WORK TO BE COMPLETED - Repeat word for word the line with "At the ML-r2SCAN with HSE06 band edges level, C on" and every line after it until the records below run out.

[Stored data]
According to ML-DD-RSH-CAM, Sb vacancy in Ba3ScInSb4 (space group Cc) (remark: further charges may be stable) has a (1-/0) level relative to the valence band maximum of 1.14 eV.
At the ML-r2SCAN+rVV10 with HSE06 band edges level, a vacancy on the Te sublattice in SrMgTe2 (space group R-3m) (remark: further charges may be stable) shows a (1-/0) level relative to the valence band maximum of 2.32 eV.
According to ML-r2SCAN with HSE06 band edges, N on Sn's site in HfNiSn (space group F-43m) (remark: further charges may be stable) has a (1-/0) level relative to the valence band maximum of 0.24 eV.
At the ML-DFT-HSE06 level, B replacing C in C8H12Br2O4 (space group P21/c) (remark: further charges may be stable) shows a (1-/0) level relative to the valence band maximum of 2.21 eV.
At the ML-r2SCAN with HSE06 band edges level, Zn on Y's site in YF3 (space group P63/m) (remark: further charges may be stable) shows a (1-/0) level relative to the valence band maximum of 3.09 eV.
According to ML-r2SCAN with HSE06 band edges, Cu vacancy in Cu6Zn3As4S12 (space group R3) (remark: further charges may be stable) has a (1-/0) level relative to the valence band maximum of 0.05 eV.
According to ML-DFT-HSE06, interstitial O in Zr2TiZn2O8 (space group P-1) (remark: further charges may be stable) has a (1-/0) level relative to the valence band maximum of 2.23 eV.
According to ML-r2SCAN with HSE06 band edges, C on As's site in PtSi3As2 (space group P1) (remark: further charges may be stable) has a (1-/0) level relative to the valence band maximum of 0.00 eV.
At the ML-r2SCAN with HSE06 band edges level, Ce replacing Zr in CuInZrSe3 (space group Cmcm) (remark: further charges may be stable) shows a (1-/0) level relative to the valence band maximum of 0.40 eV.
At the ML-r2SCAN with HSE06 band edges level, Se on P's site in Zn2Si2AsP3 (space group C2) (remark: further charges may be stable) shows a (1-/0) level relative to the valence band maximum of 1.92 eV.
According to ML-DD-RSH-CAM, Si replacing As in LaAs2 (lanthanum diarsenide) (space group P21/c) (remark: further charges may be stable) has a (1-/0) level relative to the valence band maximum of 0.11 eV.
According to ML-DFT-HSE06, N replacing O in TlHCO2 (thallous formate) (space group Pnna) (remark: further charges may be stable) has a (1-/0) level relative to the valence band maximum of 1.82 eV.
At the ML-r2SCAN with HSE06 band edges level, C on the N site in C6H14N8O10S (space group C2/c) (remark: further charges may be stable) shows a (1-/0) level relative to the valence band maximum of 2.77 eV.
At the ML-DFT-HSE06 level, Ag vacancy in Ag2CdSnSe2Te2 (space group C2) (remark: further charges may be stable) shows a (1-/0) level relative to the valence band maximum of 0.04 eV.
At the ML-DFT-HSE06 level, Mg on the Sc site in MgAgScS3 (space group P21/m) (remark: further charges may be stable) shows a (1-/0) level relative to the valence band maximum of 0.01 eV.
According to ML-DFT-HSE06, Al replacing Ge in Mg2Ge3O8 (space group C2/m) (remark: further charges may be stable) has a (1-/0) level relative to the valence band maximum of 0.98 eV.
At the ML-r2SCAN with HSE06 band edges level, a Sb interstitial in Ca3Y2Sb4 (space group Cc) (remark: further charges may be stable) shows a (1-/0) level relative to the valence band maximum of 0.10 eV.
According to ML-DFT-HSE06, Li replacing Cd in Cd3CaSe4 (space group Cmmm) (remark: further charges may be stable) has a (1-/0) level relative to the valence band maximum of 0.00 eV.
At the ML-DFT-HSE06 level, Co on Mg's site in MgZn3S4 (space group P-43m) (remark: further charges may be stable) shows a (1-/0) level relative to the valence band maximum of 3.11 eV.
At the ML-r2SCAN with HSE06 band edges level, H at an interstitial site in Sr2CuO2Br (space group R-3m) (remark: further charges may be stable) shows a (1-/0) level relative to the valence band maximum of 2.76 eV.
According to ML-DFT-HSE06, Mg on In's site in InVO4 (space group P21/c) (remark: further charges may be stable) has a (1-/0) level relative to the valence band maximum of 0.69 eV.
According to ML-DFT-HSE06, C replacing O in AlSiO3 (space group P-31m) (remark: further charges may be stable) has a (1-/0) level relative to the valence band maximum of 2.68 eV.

WRITTEN SOLUTION -
At the ML-r2SCAN with HSE06 band edges level, C on the N site in C6H14N8O10S (space group C2/c) (remark: further charges may be stable) shows a (1-/0) level relative to the valence band maximum of 2.77 eV.
At the ML-DFT-HSE06 level, Ag vacancy in Ag2CdSnSe2Te2 (space group C2) (remark: further charges may be stable) shows a (1-/0) level relative to the valence band maximum of 0.04 eV.
At the ML-DFT-HSE06 level, Mg on the Sc site in MgAgScS3 (space group P21/m) (remark: further charges may be stable) shows a (1-/0) level relative to the valence band maximum of 0.01 eV.
According to ML-DFT-HSE06, Al replacing Ge in Mg2Ge3O8 (space group C2/m) (remark: further charges may be stable) has a (1-/0) level relative to the valence band maximum of 0.98 eV.
At the ML-r2SCAN with HSE06 band edges level, a Sb interstitial in Ca3Y2Sb4 (space group Cc) (remark: further charges may be stable) shows a (1-/0) level relative to the valence band maximum of 0.10 eV.
According to ML-DFT-HSE06, Li replacing Cd in Cd3CaSe4 (space group Cmmm) (remark: further charges may be stable) has a (1-/0) level relative to the valence band maximum of 0.00 eV.
At the ML-DFT-HSE06 level, Co on Mg's site in MgZn3S4 (space group P-43m) (remark: further charges may be stable) shows a (1-/0) level relative to the valence band maximum of 3.11 eV.
At the ML-r2SCAN with HSE06 band edges level, H at an interstitial site in Sr2CuO2Br (space group R-3m) (remark: further charges may be stable) shows a (1-/0) level relative to the valence band maximum of 2.76 eV.
According to ML-DFT-HSE06, Mg on In's site in InVO4 (space group P21/c) (remark: further charges may be stable) has a (1-/0) level relative to the valence band maximum of 0.69 eV.
According to ML-DFT-HSE06, C replacing O in AlSiO3 (space group P-31m) (remark: further charges may be stable) has a (1-/0) level relative to the valence band maximum of 2.68 eV.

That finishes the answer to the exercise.